One part of the entries below is wanted: the lines from the one containing "Eg/2 = -0.11 eV" through the one containing "Eg/2 = 0.39 eV". Write those out exactly and nothing else.

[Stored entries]
------------------------------------------------
[the study of a defect (r2SCAN, against HSE06's band edges, with one trapped carrier's self-interaction removed)] CaGe(BO₃)₂ (R-3, rhombohedral), Be_B center: dopant formation energy ΔEf at EF = E_VBM + Eg/2 = 0.97 eV
[the study of a defect (r2SCAN, against HSE06's band edges, with one trapped carrier's self-interaction removed)] sodium trititanate (Na₂Ti₃O₇) (P2₁/m, monoclinic), Al_Ti center: dopant formation energy ΔEf at EF = E_VBM + Eg/2 = 0.49 eV
[the study of a defect (r2SCAN+rVV10, against HSE06's band edges, with one trapped carrier's self-interaction removed)] K₃NaZn₁₂O₁₄ (potassium sodium zinc oxide) (Pm, monoclinic), Li_Zn center: dopant formation energy ΔEf at EF = E_VBM + Eg/2 = 0.29 eV
[the study of a defect (r2SCAN+rVV10, against HSE06's band edges, with one trapped carrier's self-interaction removed)] BeZrI₆ (beryllium zirconium iodide) (Cm, monoclinic), Li_Be center: dopant formation energy ΔEf at EF = E_VBM + Eg/2 = 0.81 eV
[the study of a defect (r2SCAN, against HSE06's band edges, with one trapped carrier's self-interaction removed)] La5Y5Th5H4O20F6 (Cm), Ca on Y's site: dopant formation energy ΔEf at EF = E_VBM + Eg/2 = 2.02 eV
[the study of a defect (r2SCAN+rVV10, against HSE06's band edges)] HfNBr (Pmmn), Sc on Hf's site: dopant formation energy ΔEf at EF = E_VBM + Eg/2 = 0.60 eV
[the study of a defect (r2SCAN+rVV10, against HSE06's band edges, with one trapped carrier's self-interaction removed)] Mg₂ZnTe₃ (magnesium zinc telluride) (Pnnm, orthorhombic), Li_Mg center: dopant formation energy ΔEf at EF = E_VBM + Eg/2 = 0.02 eV
[the study of a defect (r2SCAN, against HSE06's band edges, with one trapped carrier's self-interaction removed)] KSc(CO₃)₂ (R-3c, rhombohedral), B_C center: dopant formation energy ΔEf at EF = E_VBM + Eg/2 = 0.13 eV
[the study of a defect (r2SCAN, against HSE06's band edges, with one trapped carrier's self-interaction removed)] Cs₈LiZn₁₀AsS₁₆ (P1, triclinic), Na_Zn center: dopant formation energy ΔEf at EF = E_VBM + Eg/2 = -0.11 eV
[the study of a defect (r2SCAN, against HSE06's band edges, with one trapped carrier's self-interaction removed)] chalcopyrite silver aluminum selenide, Be_Al center: dopant formation energy ΔEf at EF = E_VBM + Eg/2 = 0.14 eV
[the study of a defect (r2SCAN+rVV10, against HSE06's band edges)] CdZn2O3 (R3m), Li on Zn's site: dopant formation energy ΔEf at EF = E_VBM + Eg/2 = 0.39 eV
[the study of a defect (r2SCAN, against HSE06's band edges, with one trapped carrier's self-interaction removed)] CuNbO₃ (copper niobium oxide) (C2/m, monoclinic), N_O center: dopant formation energy ΔEf at EF = E_VBM + Eg/2 = 2.97 eV
[the study of a defect (r2SCAN, against HSE06's band edges, with one trapped carrier's self-interaction removed)] chalcopyrite magnesium silicon arsenide (I-42d, tetragonal), Li_Mg center: dopant formation energy ΔEf at EF = E_VBM + Eg/2 = 0.34 eV
[the study of a defect (r2SCAN, against HSE06's band edges, with one trapped carrier's self-interaction removed)] YIn(BO3)2 (R-3), Be on B's site: dopant formation energy ΔEf at EF = E_VBM + Eg/2 = 0.77 eV
[the study of a defect (r2SCAN+rVV10, against HSE06's band edges, with one trapped carrier's self-interaction removed)] CsAlTe2 (C2/c), Be on Al's site: dopant formation energy ΔEf at EF = E_VBM + Eg/2 = 0.00 eV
------------------------------------------------
EXERCISE SOLUTION:
[the study of a defect (r2SCAN, against HSE06's band edges, with one trapped carrier's self-interaction removed)] Cs₈LiZn₁₀AsS₁₆ (P1, triclinic), Na_Zn center: dopant formation energy ΔEf at EF = E_VBM + Eg/2 = -0.11 eV
[the study of a defect (r2SCAN, against HSE06's band edges, with one trapped carrier's self-interaction removed)] chalcopyrite silver aluminum selenide, Be_Al center: dopant formation energy ΔEf at EF = E_VBM + Eg/2 = 0.14 eV
[the study of a defect (r2SCAN+rVV10, against HSE06's band edges)] CdZn2O3 (R3m), Li on Zn's site: dopant formation energy ΔEf at EF = E_VBM + Eg/2 = 0.39 eV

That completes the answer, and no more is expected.